▶ _Your assignment_
Return the lines below exactly as they appear, please, starting with the first and ending with the one that contains "Calculated properties".

▶ _Information provided_
First-principles data

Within LAK on r²SCAN geometries, a Ga atom (neighbours O at 1.83, 1.84, 1.85 and 1.88 Å; nearest metal Ga at 3.06 Å; 2.33 Å from the defect) at interstitial H (charge +1; as a hydroxyl; nearest metals Ga at 2.3 Å, In at 2.8 Å, In at 2.9 Å, In at 3.2 Å and In at 3.3 Å) in underdense amorphous InGaZnO4 of density 5.53 g/cm³ (remark: such values missed their lab check; a learned potential made the glass) is found to have a quadrupole coupling C_Q of ⁷¹Ga of 8.9 MHz and a field-gradient asymmetry η of 0.41.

Calculated properties

At the r2SCAN meta-GGA level, a neutral vacant aluminum site (Va_Al) (site 1 of 3) in InAl5As6 (space group R3) (supercell size: 24 atoms, reference: pure elements) shows a defect formation enthalpy ΔH_f of 4.49 eV.
At the HSE06 hybrid DFT level, a neutral vacant yttrium site (Va_Y) in CaYPd6 (space group P-6m2) (supercell size: 48 atoms, reference: pure elements) (remark: doubtful: it includes the strain energy of another functional's geometry) shows a defect formation enthalpy ΔH_f of 5.87 eV.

▶ _Output for this task_
First-principles data

Within LAK on r²SCAN geometries, a Ga atom (neighbours O at 1.83, 1.84, 1.85 and 1.88 Å; nearest metal Ga at 3.06 Å; 2.33 Å from the defect) at interstitial H (charge +1; as a hydroxyl; nearest metals Ga at 2.3 Å, In at 2.8 Å, In at 2.9 Å, In at 3.2 Å and In at 3.3 Å) in underdense amorphous InGaZnO4 of density 5.53 g/cm³ (remark: such values missed their lab check; a learned potential made the glass) is found to have a quadrupole coupling C_Q of ⁷¹Ga of 8.9 MHz and a field-gradient asymmetry η of 0.41.

Calculated properties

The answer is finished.